> WORK ITEM
Copy out the entries below exactly as they stand, but only from the line containing "N 10.564 -3.045 -1.732" through the line containing "N 7.496 -1.576 -7.744".

Dataset items
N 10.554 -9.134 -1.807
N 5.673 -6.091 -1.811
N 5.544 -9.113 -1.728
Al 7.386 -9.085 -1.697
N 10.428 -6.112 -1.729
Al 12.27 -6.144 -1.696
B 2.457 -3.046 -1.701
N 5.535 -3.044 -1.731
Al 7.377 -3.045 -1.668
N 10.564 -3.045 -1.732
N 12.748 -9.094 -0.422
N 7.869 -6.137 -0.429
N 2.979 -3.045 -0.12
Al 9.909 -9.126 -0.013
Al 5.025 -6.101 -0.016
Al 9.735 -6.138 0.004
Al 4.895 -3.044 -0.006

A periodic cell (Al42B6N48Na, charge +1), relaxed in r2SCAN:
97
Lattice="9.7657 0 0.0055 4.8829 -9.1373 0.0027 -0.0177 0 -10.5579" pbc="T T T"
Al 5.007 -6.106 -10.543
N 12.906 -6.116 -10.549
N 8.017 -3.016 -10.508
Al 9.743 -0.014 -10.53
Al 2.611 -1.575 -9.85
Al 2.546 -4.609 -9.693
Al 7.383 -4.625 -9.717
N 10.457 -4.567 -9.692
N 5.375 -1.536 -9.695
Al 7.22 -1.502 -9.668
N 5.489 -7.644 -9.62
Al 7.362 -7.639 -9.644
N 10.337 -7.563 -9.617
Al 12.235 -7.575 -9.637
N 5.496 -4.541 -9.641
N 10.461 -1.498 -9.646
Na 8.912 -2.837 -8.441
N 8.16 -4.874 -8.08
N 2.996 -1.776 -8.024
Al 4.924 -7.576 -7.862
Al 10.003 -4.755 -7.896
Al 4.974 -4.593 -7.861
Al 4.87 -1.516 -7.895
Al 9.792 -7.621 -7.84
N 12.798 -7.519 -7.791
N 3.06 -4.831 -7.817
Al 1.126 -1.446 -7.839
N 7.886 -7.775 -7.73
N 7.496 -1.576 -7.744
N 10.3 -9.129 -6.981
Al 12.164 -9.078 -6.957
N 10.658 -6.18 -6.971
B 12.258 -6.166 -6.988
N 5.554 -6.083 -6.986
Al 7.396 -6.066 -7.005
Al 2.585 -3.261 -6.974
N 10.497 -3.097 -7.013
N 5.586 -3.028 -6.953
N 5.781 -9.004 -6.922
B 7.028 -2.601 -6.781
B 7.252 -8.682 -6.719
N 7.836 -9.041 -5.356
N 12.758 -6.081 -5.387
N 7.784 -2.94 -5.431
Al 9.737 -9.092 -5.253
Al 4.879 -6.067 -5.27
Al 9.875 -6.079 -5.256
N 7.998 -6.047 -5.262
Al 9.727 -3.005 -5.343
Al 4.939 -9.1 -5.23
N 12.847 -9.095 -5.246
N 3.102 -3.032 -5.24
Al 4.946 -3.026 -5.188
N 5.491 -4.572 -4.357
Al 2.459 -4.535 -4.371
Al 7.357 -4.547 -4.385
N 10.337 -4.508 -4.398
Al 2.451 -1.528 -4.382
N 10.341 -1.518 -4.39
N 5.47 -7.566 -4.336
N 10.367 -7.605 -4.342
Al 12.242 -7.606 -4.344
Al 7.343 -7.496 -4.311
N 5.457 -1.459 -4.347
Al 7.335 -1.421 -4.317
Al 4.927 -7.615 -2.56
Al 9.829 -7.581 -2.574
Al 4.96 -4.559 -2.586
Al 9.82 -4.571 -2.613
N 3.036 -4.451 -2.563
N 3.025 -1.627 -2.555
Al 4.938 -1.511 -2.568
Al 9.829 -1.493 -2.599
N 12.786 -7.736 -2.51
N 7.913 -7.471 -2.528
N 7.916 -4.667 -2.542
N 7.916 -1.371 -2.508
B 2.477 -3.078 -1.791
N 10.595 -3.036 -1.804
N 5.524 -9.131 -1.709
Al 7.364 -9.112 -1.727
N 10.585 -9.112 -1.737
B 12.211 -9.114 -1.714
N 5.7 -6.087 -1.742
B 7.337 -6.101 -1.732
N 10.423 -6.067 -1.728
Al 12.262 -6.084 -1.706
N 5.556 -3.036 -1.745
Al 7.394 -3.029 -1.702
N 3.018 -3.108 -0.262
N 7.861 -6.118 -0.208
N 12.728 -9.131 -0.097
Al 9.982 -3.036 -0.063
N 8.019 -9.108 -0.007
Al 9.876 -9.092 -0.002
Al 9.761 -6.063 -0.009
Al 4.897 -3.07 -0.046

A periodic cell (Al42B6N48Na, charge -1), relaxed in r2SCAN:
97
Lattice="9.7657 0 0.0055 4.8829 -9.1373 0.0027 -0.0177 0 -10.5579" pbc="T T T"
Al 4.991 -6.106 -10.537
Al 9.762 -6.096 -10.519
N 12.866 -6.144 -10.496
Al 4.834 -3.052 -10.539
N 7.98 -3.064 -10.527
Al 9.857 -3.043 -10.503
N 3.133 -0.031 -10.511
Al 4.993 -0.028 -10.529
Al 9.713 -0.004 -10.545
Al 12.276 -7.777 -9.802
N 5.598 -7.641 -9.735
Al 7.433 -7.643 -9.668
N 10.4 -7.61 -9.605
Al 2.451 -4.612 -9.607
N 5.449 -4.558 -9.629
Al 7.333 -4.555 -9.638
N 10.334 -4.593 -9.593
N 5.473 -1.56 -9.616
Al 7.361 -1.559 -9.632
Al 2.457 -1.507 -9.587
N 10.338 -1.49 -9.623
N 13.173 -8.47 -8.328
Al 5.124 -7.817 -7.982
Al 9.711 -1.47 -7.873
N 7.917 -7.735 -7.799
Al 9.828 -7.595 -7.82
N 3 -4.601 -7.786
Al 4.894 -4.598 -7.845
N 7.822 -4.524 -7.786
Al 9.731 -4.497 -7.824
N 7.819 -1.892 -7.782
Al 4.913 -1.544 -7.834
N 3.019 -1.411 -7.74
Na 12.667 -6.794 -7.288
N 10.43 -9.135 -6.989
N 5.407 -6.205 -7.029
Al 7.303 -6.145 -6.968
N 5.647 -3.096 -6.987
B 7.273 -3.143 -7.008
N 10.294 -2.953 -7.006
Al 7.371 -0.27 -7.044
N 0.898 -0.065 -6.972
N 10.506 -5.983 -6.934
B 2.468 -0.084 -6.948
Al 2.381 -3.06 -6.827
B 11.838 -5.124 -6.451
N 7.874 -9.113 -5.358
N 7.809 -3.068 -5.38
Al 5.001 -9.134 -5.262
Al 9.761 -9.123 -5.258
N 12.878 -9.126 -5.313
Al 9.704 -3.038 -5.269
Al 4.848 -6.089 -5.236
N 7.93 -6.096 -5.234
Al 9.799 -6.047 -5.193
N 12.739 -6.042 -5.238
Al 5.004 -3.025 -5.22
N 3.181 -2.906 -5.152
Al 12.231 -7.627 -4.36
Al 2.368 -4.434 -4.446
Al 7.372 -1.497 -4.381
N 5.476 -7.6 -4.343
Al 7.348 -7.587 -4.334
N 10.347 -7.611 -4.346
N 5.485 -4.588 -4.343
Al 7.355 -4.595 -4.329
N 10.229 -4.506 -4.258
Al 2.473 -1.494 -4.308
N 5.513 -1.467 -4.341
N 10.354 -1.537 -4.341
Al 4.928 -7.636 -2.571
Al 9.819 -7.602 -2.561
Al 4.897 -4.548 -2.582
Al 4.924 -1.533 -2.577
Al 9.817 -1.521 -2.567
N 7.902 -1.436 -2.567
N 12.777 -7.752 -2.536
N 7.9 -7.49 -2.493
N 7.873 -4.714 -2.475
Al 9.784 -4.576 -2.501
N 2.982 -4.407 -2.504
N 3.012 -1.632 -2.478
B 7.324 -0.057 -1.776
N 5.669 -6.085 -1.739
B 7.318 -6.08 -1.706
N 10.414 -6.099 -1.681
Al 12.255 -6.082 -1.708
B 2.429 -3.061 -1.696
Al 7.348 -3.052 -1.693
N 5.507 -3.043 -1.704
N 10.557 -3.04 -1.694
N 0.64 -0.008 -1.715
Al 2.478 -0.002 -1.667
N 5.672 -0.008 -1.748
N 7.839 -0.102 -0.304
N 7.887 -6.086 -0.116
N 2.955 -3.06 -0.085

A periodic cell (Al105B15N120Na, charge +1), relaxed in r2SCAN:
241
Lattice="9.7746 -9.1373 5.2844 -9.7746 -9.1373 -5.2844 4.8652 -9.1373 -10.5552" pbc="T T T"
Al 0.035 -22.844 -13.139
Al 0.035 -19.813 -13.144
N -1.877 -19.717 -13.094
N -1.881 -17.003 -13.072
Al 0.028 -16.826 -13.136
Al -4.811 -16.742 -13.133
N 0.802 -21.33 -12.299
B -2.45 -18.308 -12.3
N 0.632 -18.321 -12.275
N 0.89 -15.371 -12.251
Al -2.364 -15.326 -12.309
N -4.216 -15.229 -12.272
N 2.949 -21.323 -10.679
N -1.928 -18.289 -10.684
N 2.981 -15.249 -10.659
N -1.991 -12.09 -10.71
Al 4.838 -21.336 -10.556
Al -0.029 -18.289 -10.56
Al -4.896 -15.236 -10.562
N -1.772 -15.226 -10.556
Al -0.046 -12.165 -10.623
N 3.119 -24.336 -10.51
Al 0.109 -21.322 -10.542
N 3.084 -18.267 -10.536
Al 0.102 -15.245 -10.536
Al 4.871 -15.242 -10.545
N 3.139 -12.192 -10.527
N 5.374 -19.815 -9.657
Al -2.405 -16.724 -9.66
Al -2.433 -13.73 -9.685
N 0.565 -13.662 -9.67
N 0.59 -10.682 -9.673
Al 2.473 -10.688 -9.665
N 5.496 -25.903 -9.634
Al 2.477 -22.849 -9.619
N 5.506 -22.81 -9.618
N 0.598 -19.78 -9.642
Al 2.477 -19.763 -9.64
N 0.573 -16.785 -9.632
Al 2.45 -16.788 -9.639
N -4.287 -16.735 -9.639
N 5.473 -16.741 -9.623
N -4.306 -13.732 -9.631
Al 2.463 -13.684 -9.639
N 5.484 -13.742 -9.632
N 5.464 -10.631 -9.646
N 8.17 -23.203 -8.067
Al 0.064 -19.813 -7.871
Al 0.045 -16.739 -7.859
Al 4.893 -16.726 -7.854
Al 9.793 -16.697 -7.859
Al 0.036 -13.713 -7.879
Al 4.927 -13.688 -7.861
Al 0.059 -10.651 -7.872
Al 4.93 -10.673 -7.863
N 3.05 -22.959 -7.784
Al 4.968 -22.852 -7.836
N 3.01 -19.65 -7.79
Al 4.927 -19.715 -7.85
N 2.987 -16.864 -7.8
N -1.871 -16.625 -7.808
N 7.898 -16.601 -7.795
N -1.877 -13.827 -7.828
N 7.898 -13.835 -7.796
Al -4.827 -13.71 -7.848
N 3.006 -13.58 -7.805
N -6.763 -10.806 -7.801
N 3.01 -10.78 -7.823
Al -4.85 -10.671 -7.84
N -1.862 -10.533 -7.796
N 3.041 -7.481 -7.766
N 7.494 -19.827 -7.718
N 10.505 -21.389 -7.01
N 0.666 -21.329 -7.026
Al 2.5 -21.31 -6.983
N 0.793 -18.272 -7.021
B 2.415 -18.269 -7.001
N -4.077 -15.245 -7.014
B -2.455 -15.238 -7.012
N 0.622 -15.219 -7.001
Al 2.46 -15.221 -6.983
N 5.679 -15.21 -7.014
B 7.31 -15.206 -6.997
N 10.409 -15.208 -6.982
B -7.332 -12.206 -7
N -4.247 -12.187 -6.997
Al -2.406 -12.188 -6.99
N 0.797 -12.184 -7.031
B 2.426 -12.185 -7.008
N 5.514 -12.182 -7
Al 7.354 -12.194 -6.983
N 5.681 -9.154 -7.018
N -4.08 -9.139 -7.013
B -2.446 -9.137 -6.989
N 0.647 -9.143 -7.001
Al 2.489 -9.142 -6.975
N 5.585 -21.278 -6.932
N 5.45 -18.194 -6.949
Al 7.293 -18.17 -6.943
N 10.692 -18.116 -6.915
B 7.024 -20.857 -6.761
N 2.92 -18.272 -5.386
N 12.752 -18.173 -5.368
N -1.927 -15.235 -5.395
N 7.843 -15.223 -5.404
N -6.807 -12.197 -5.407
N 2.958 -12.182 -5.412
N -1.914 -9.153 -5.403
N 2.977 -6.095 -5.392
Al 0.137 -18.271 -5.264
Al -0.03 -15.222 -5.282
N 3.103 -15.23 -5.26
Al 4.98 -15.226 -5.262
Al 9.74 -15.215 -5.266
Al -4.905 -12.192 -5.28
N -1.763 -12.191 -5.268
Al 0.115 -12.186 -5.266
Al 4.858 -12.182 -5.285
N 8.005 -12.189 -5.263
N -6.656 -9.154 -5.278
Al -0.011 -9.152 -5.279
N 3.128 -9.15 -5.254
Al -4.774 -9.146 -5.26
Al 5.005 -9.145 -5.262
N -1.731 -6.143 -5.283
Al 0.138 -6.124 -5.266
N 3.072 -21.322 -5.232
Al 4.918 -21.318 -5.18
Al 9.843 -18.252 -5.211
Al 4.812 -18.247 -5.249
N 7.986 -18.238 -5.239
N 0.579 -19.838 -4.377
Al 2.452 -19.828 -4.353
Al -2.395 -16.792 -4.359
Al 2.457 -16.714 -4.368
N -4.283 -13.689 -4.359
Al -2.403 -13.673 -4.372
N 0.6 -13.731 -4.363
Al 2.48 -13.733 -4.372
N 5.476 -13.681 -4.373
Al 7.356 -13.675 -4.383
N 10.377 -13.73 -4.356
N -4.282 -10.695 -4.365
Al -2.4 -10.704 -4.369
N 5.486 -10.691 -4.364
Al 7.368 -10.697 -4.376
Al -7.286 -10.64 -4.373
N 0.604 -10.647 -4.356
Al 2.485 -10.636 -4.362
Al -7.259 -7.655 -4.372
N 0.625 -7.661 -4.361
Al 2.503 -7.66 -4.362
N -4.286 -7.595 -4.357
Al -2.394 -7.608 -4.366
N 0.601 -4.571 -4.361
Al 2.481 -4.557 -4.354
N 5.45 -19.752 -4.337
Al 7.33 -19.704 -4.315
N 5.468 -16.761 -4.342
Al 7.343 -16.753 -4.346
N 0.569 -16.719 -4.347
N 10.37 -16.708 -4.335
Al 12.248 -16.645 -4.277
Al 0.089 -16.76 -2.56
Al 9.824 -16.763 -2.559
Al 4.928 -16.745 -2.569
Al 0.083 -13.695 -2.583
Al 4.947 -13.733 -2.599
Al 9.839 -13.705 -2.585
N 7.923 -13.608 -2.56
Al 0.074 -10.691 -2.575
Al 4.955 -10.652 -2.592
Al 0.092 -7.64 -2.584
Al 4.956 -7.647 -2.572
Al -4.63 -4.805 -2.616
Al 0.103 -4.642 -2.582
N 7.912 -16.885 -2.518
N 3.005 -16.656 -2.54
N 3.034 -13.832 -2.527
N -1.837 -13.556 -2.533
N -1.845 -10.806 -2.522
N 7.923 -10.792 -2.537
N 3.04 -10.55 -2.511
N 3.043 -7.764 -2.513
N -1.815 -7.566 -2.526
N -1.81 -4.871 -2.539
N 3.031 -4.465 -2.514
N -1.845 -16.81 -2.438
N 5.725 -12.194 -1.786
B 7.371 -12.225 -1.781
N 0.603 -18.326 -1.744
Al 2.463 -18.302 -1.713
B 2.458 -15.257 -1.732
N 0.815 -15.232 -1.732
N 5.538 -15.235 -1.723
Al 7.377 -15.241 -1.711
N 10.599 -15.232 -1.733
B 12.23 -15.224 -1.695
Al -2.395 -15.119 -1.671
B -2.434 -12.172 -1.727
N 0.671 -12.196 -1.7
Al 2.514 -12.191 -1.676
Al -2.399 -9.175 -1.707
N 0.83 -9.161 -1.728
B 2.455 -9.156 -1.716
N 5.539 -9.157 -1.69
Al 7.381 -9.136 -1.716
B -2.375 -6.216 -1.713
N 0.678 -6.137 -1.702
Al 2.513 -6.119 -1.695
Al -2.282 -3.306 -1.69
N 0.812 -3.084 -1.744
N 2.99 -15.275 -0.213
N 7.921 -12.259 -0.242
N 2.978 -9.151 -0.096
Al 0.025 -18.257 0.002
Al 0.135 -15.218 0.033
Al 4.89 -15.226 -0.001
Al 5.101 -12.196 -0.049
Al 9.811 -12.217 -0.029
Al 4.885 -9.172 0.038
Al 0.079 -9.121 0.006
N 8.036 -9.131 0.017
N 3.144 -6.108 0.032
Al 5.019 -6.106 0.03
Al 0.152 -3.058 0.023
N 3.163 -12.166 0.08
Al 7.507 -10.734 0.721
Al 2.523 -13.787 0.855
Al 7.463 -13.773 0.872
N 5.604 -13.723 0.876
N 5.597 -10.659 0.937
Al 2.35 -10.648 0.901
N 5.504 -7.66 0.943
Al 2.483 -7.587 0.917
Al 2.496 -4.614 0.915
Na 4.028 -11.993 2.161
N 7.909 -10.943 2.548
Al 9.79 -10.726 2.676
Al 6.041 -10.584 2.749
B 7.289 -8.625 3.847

> FINISHED TASK
N 10.564 -3.045 -1.732
N 12.748 -9.094 -0.422
N 7.869 -6.137 -0.429
N 2.979 -3.045 -0.12
Al 9.909 -9.126 -0.013
Al 5.025 -6.101 -0.016
Al 9.735 -6.138 0.004
Al 4.895 -3.044 -0.006

A periodic cell (Al42B6N48Na, charge +1), relaxed in r2SCAN:
97
Lattice="9.7657 0 0.0055 4.8829 -9.1373 0.0027 -0.0177 0 -10.5579" pbc="T T T"
Al 5.007 -6.106 -10.543
N 12.906 -6.116 -10.549
N 8.017 -3.016 -10.508
Al 9.743 -0.014 -10.53
Al 2.611 -1.575 -9.85
Al 2.546 -4.609 -9.693
Al 7.383 -4.625 -9.717
N 10.457 -4.567 -9.692
N 5.375 -1.536 -9.695
Al 7.22 -1.502 -9.668
N 5.489 -7.644 -9.62
Al 7.362 -7.639 -9.644
N 10.337 -7.563 -9.617
Al 12.235 -7.575 -9.637
N 5.496 -4.541 -9.641
N 10.461 -1.498 -9.646
Na 8.912 -2.837 -8.441
N 8.16 -4.874 -8.08
N 2.996 -1.776 -8.024
Al 4.924 -7.576 -7.862
Al 10.003 -4.755 -7.896
Al 4.974 -4.593 -7.861
Al 4.87 -1.516 -7.895
Al 9.792 -7.621 -7.84
N 12.798 -7.519 -7.791
N 3.06 -4.831 -7.817
Al 1.126 -1.446 -7.839
N 7.886 -7.775 -7.73
N 7.496 -1.576 -7.744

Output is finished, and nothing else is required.